*Your objective:*
Each line from the one containing "Ta 3.581 7.012 18.55" to the end of the records should be copied exactly, and no other line.

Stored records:

- - - -

Relaxed surfaces of As3Co2WTiLi (P3m1)

Miller indices refer to the conventional cell with roughly a = 3.9 Å, c = 9.8 Å. A slab's termination, or an adsorbate's site, needn't be the most stable one. Unless it was free, the lattice is the bulk crystal's, which may come from another functional.

A (0001) slab (6 As, 4 Co, 2 Li, 2 Ti and 2 W atoms), relaxed in r2SCAN with the first 7 atoms held:
16
Lattice="3.8894 0 0 -1.9447 3.3683 0 0 0 32.6308" pbc="T T F"
Ti 0 0 12.609
As 1.945 1.123 13.865
Li 0 2.246 15.362
As 0 0 17.269
Co 0 2.246 18.331
W 1.945 1.123 19.009
As 0 2.246 20.701
As 0 0 7.434
Co 0 2.246 8.44
W 1.945 1.123 9.113
As 0 2.246 10.805
Co 1.945 1.123 11.46
Co 1.945 1.123 21.356
Ti 0 0 22.457
As 1.945 1.123 23.791
Li 0 2.246 24.825

A (11-20) slab (18 As, 12 Co, 6 Li, 6 Ti and 6 W atoms), relaxed in r2SCAN:
48
Lattice="6.7366 0 0 0 9.8986 0 0 0 24.4635" pbc="T T F"
As 6.654 0.563 7.15
As 2.201 3.469 7.212
As 4.658 6.386 7.154
Ti 0 5.028 7.404
Co 2.196 1.12 7.459
W 4.484 1.826 7.465
Co 4.518 4.097 7.497
Li 2.669 7.988 7.678
Li 5.631 8.051 9.127
Ti 3.324 5.223 9.234
As 1.098 6.531 9.213
As 3.324 0.079 9.271
W 1.088 1.797 9.307
Co 1.093 4.135 9.34
Co 5.547 1.103 9.358
As 5.605 3.46 9.385
As 6.711 0.057 11.25
Co 2.232 1.072 11.246
As 4.457 6.538 11.185
W 4.462 1.771 11.295
As 2.236 3.474 11.257
Co 4.474 4.13 11.281
Ti 6.721 5.315 11.261
Li 2.178 8.018 11.278
As 3.343 0.057 13.214
Co 5.6 1.072 13.217
W 1.094 1.771 13.168
As 5.605 3.474 13.207
Co 1.106 4.13 13.183
Ti 3.353 5.315 13.203
Li 5.547 8.018 13.186
As 1.089 6.538 13.279
Co 2.179 1.103 15.105
As 2.236 3.46 15.078
Co 4.461 4.135 15.124
As 6.692 0.079 15.193
W 4.457 1.797 15.157
Ti 6.692 5.223 15.23
As 4.467 6.531 15.25
Li 2.262 8.051 15.337
Li 6.037 7.988 16.785
Co 5.564 1.12 17.004
W 1.115 1.826 16.998
Co 1.149 4.097 16.967
Ti 3.369 5.028 17.06
As 3.286 0.563 17.314
As 5.569 3.469 17.252
As 1.289 6.386 17.31

A (0001) slab (12 As, 8 Co, 4 Li, 4 Ti and 4 W atoms), relaxed in r2SCAN with the first 18 atoms held:
32
Lattice="3.8894 0 0 0 6.7366 0 0 0 34.5371" pbc="T T F"
As 0 2.246 12.709
As 1.945 5.614 12.709
Co 1.945 1.123 13.355
Co 0 4.491 13.355
Ti 0 0 14.515
Ti 1.945 3.368 14.515
As 1.945 1.123 15.772
As 0 4.491 15.772
Li 0 2.246 17.269
Li 1.945 5.614 17.269
As 0 0 19.175
As 1.945 3.368 19.175
Co 0 2.246 20.237
Co 1.945 5.614 20.237
W 1.945 1.123 20.915
W 0 4.491 20.915
As 0 2.246 22.608
As 1.945 5.614 22.608
Li 1.945 5.573 7.894
As 1.945 3.367 9.266
As 0 6.731 9.276
Co 0 2.239 10.328
Co 1.945 5.62 10.357
W 1.945 1.13 11.011
W 0 4.483 11.022
Co 1.945 1.123 23.249
Co 0 4.491 23.241
Ti 1.945 3.384 24.429
Ti 0 6.72 24.424
As 1.945 1.081 25.67
As 0 4.529 25.67
Li 0 2.262 26.686

A (01-14) slab (18 As, 12 Co, 6 Li, 6 Ti and 6 W atoms), relaxed in r2SCAN with the first 27 atoms held:
48
Lattice="3.8894 0 0 0 16.7186 0 0 0 28.6164" pbc="T T F"
As 0 0.027 11.275
Co 1.945 6.966 11.312
As 0 11.112 11.359
Li 0 13.807 11.482
Ti 1.945 11.272 13.036
Co 0 4.276 13.078
W 1.945 5.582 13.196
As 1.945 8.394 13.162
As 1.945 2.742 13.269
Co 0 9.681 13.306
As 1.945 13.826 13.353
Li 1.945 16.522 13.476
Ti 0 13.987 15.03
Co 1.945 6.99 15.072
W 0 8.296 15.19
As 0 11.108 15.156
As 0 5.456 15.264
Co 1.945 12.395 15.301
As 0 16.541 15.347
Li 0 2.518 15.47
Ti 1.945 16.701 17.025
Co 0 9.705 17.066
W 1.945 11.011 17.185
As 1.945 13.823 17.15
As 1.945 2.536 17.341
As 1.945 8.171 17.258
Co 0 15.11 17.295
As 0 5.349 7.392
Li 0 7.793 7.761
Ti 1.945 5.651 8.951
As 1.945 8.27 9.296
As 1.945 2.802 9.367
Co 0 4.055 9.382
Li 1.945 10.683 9.859
Ti 0 8.467 11.047
As 0 5.571 11.126
Co 1.945 1.384 11.307
W 0 2.684 11.277
Li 1.945 5.268 17.083
Ti 0 2.379 19.045
Co 1.945 12.412 19.052
As 0 10.887 19.237
W 0 13.692 19.177
As 0 16.482 19.154
Co 1.945 1.06 19.276
Co 0 15.167 21.006
W 1.945 16.458 21.133
As 1.945 13.752 21.179

A (10-13) slab (15 As, 10 Co, 5 Li, 5 Ti and 5 W atoms), relaxed in r2SCAN with the first 21 atoms held:
40
Lattice="3.8894 0 0 1.9447 14.1454 0 0 0 29.1186" pbc="T T F"
Ti 1.945 1.292 11.925
As 3.889 2.973 12.037
Co 3.889 9.307 12.084
Li 1.945 4.823 12.32
Co 3.889 13.021 12.667
As 3.889 6.959 12.896
W 1.945 8.979 13.354
As 3.889 10.965 13.777
Ti 1.945 13.031 14.282
As 1.945 0.567 14.394
Co 1.945 6.9 14.441
Li 3.889 2.417 14.677
Co 1.945 10.615 15.024
As 1.945 4.553 15.254
W 3.889 6.573 15.711
As 1.945 8.559 16.134
Ti 3.889 10.625 16.639
Co 3.889 4.494 16.798
As 1.945 12.306 16.751
Li 1.945 0.01 17.034
Co 3.889 8.209 17.381
Co 3.889 14.036 7.456
As 3.889 11.839 8.229
W 1.945 13.805 8.7
As 1.945 1.57 9.045
Co 1.945 11.69 9.736
Co 3.889 1.295 10.342
As 1.945 9.369 10.561
W 3.889 11.377 10.986
As 1.945 13.375 11.428
As 3.889 2.328 17.997
W 1.945 4.021 18.075
As 3.889 6.108 18.407
Ti 1.945 8.08 19.036
Li 1.945 11.353 19.051
As 3.889 9.803 19.197
Co 1.945 5.69 19.637
Ti 3.889 5.489 20.948
Li 3.889 8.608 21.461
As 1.945 7.042 21.614

A (0001) slab (18 As, 12 Co, 6 Li, 6 Ti and 6 W atoms), relaxed in r2SCAN with the first 27 atoms held:
48
Lattice="6.7366 0 0 3.3683 5.8341 0 0 0 34.5371" pbc="T T F"
As 2.246 0 12.709
As 5.614 1.945 12.709
As 2.246 3.889 12.709
Co 4.491 0 13.355
Co 1.123 1.945 13.355
Co 4.491 3.889 13.355
Ti 0 0 14.515
Ti 3.368 1.945 14.515
Ti 6.737 3.889 14.515
As 4.491 0 15.772
As 1.123 1.945 15.772
As 4.491 3.889 15.772
Li 2.246 0 17.269
Li 5.614 1.945 17.269
Li 2.246 3.889 17.269
As 0 0 19.175
As 3.368 1.945 19.175
As 6.737 3.889 19.175
Co 2.246 0 20.237
Co 5.614 1.945 20.237
Co 2.246 3.889 20.237
W 4.491 0 20.915
W 1.123 1.945 20.915
W 4.491 3.889 20.915
As 2.246 0 22.608
As 5.614 1.945 22.608
As 2.246 3.889 22.608
Li 2.246 3.889 7.87
As 0.001 0.002 9.272
As 3.369 1.943 9.272
As 6.735 3.889 9.272
Co 2.246 0 10.338
Co 5.614 1.945 10.338
Co 2.246 3.889 10.371
W 4.489 0.004 11.008
W 1.12 1.941 11.008
W 4.496 3.889 11.008
Co 4.49 0.001 23.264
Co 1.122 1.943 23.264
Co 4.493 3.889 23.264
Ti 0 0 24.406
Ti 3.368 1.945 24.406
Ti 6.737 3.889 24.406
As 1.147 1.987 25.678
As 4.442 3.889 25.678
As 7.884 5.791 25.678
Li 2.246 0 26.651
Li 5.614 1.945 26.651
Relaxed structures: P4/mmm TaRu(101) on Cmcm TiSi2(021)

6 cells of TaRu(101) on 3 of TiSi2(021), with [010] along [31-2]; the film is strained by +1.9% and −4.6% in the plane and +1.5% along its normal. The learned potential PET-MAD placed the film on the substrate, for up to three pairs of terminations. DFT then relaxed up to 6 Å on each side of the interface, with the rest of the substrate held and the rest of the film rigid, and the same atoms of each slab alone.

The interface (36 Ru, 48 Si, 36 Ta and 24 Ti atoms), relaxed in r2SCAN+rVV10:
144
Lattice="5.2836 7.6333 0 -5.2836 7.6333 0 0 0 38.4" pbc="T T F"
Si -0.002 2.652 6.773
Si -1.763 10.286 6.773
Si 1.759 10.286 6.773
Si -3.523 6.154 7.131
Si 0 6.154 7.131
Si 3.522 6.154 7.131
Ti -3.524 8.674 7.824
Ti -0.001 8.674 7.824
Ti 3.521 8.674 7.824
Ti -1.762 4.281 8.049
Ti 1.76 4.281 8.049
Ti -0.001 11.914 8.049
Si -1.76 6.868 8.65
Si 1.762 6.868 8.65
Si 0.001 14.501 8.65
Si -0.001 2.443 9.08
Si -1.762 10.077 9.08
Si 1.76 10.077 9.08
Si -0.002 4.677 9.876
Si -1.763 12.31 9.876
Si 1.759 12.31 9.876
Si -3.52 7.742 10.278
Si 0.002 7.742 10.278
Si 3.524 7.742 10.278
Ti -1.762 2.666 10.948
Ti 1.76 2.666 10.948
Ti -0.001 10.3 10.948
Ti -1.762 5.973 11.214
Ti 1.761 5.973 11.214
Ti 0 13.607 11.214
Si 0 0.902 11.834
Si -1.761 8.536 11.834
Si 1.761 8.536 11.834
Si 0 4.025 12.2
Si -1.761 11.659 12.2
Si 1.761 11.659 12.2
Si -3.522 6.251 13.04
Si 0 6.251 13.04
Si 3.522 6.251 13.04
Si -3.526 9.37 13.427
Si 0.011 9.385 13.42
Si 3.528 9.376 13.447
Ti -1.736 4.301 14.102
Ti 1.743 4.309 14.068
Ti -0.008 11.962 14.065
Ti -1.756 7.611 14.341
Ti 1.752 7.629 14.343
Ti 0.005 15.227 14.32
Si -1.753 10.197 15.004
Si 1.76 10.206 15.048
Si 0.006 2.52 15.073
Si -3.463 5.643 15.342
Si 3.444 5.7 15.322
Si 0.012 5.708 15.359
Si -3.499 7.886 16.157
Si 3.535 7.94 16.206
Si -0.035 7.972 16.159
Si 1.807 3.422 16.587
Si -0.029 11.063 16.586
Si -1.729 3.33 16.721
Ti -0.042 13.638 16.98
Ti 1.688 6.07 17.222
Ti -1.641 5.876 17.259
Ti 1.717 9.305 17.479
Ti 0.133 1.499 17.615
Ti -1.861 9.274 17.552
Si -1.734 12.097 18.123
Si 0.237 4.104 18.19
Si 1.522 12.042 18.27
Si -3.499 7.1 18.361
Si -0.062 7.638 18.439
Si 3.539 7.354 18.508
Ta -1.817 3.154 19.446
Ta -0.042 13.485 19.921
Ta -0.068 5.734 20.154
Ta 1.738 8.341 20.177
Ru -2.651 5.81 20.347
Ta -1.737 10.88 20.329
Ru 0.87 3.215 20.44
Ru 2.604 5.749 20.361
Ta -3.564 8.468 20.392
Ru 0.924 10.908 20.381
Ru -0.982 8.427 20.479
Ru 4.378 8.439 20.475
Ru -0.915 4.541 22.532
Ta -1.771 7.048 22.548
Ru 0.853 7.088 22.532
Ta 3.51 7.074 22.528
Ru -0.891 12.186 22.534
Ta 1.762 12.153 22.469
Ta -0.065 2.046 22.598
Ta 1.722 4.56 22.56
Ru -4.427 7.069 22.555
Ta 0.014 9.608 22.569
Ru 2.614 9.632 22.564
Ru -2.666 9.651 22.637
Ru 0.887 3.27 24.746
Ru -2.657 5.797 24.709
Ru 2.642 5.821 24.706
Ru 4.408 8.344 24.722
Ru -0.878 8.352 24.72
Ru 0.877 10.924 24.699
Ta -1.759 3.24 24.932
Ta 0.008 5.771 24.911
Ta -3.503 8.308 24.92
Ta 1.783 8.333 24.918
Ta -1.729 10.879 24.926
Ta 0.02 13.407 24.917
Ta 0.397 1.73 27.166
Ru -0.483 4.274 27.166
Ta 2.159 4.274 27.166
Ru -4.006 6.819 27.166
Ta -1.364 6.819 27.166
Ru 1.278 6.819 27.166
Ta 3.92 6.819 27.166
Ru -2.244 9.363 27.166
Ta 0.397 9.363 27.166
Ru 3.039 9.363 27.166
Ru -0.483 11.908 27.166
Ta 2.159 11.908 27.166
Ta -1.318 2.974 29.456
Ru 1.325 2.971 29.463
Ru -2.198 5.516 29.463
Ta 0.443 5.519 29.456
Ru 3.086 5.516 29.463
Ta -3.08 8.063 29.456
Ru -0.437 8.06 29.463
Ta 2.204 8.063 29.456
Ru 4.847 8.06 29.463
Ta -1.318 10.608 29.456
Ru 1.325 10.604 29.463
Ta 0.443 13.152 29.456
Ru -0.433 4.237 31.536
Ru -3.956 6.781 31.536
Ru 1.328 6.781 31.536
Ru -2.195 9.325 31.536
Ru 3.089 9.325 31.536
Ru -0.433 11.87 31.536
Ta 0.444 1.7 31.786
Ta 2.205 4.244 31.786
Ta -1.317 6.789 31.786
Ta 3.966 6.789 31.786
Ta 0.444 9.333 31.786
Ta 2.205 11.878 31.786

The strained slab of P4/mmm TaRu(101) alone (36 Ru and 36 Ta atoms), relaxed in r2SCAN+rVV10:
72
Lattice="5.2836 7.6333 0 -5.2836 7.6333 0 0 0 25.6" pbc="T T F"
Ta -2.186 3.484 6.944
Ta -0.425 6.028 6.944
Ta -3.947 8.573 6.944
Ta 1.336 8.573 6.944
Ta -2.186 11.117 6.944
Ta -0.425 13.662 6.944
Ru 0.459 3.491 7.239
Ru -3.064 6.036 7.239
Ru 2.22 6.036 7.239
Ru -1.302 8.58 7.239
Ru 3.981 8.58 7.239
Ru 0.459 11.125 7.239
Ta -0.429 2.224 9.289
Ru -1.311 4.777 9.3
Ta 1.333 4.768 9.289
Ru -4.834 7.322 9.3
Ta -2.19 7.313 9.289
Ru 0.45 7.322 9.3
Ta 3.094 7.313 9.289
Ru -3.073 9.866 9.3
Ta -0.429 9.857 9.289
Ru 2.211 9.866 9.3
Ru -1.312 12.411 9.3
Ta 1.333 12.402 9.289
Ru 0.482 3.487 11.464
Ru -3.04 6.031 11.464
Ru 2.244 6.031 11.464
Ru -1.279 8.576 11.464
Ru 4.005 8.576 11.464
Ru 0.482 11.12 11.464
Ta -2.147 3.457 11.69
Ta -0.385 6.002 11.69
Ta -3.908 8.546 11.69
Ta 1.376 8.546 11.69
Ta -2.147 11.091 11.69
Ta -0.385 13.635 11.69
Ta 0.012 1.953 13.93
Ru -0.868 4.497 13.93
Ta 1.773 4.497 13.93
Ru -4.391 7.042 13.93
Ta -1.749 7.042 13.93
Ru 0.893 7.042 13.93
Ta 3.535 7.042 13.93
Ru -2.63 9.586 13.93
Ta 0.012 9.586 13.93
Ru 2.654 9.586 13.93
Ru -0.868 12.131 13.93
Ta 1.773 12.131 13.93
Ta -1.704 3.197 16.22
Ru 0.94 3.194 16.227
Ru -2.583 5.738 16.227
Ta 0.058 5.742 16.22
Ru 2.701 5.738 16.227
Ta -3.465 8.286 16.22
Ru -0.822 8.283 16.227
Ta 1.819 8.286 16.22
Ru 4.462 8.283 16.227
Ta -1.704 10.831 16.22
Ru 0.939 10.827 16.227
Ta 0.058 13.375 16.22
Ru -0.819 4.459 18.3
Ru -4.341 7.004 18.3
Ru 0.943 7.004 18.3
Ru -2.58 9.548 18.3
Ru 2.704 9.548 18.3
Ru -0.819 12.093 18.3
Ta 0.059 1.923 18.55
Ta 1.82 4.467 18.55
Ta -1.703 7.012 18.55
Ta 3.581 7.012 18.55
Ta 0.059 9.556 18.55
Ta 1.82 12.101 18.55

- - - -

*Final answer:*
Ta 3.581 7.012 18.55
Ta 0.059 9.556 18.55
Ta 1.82 12.101 18.55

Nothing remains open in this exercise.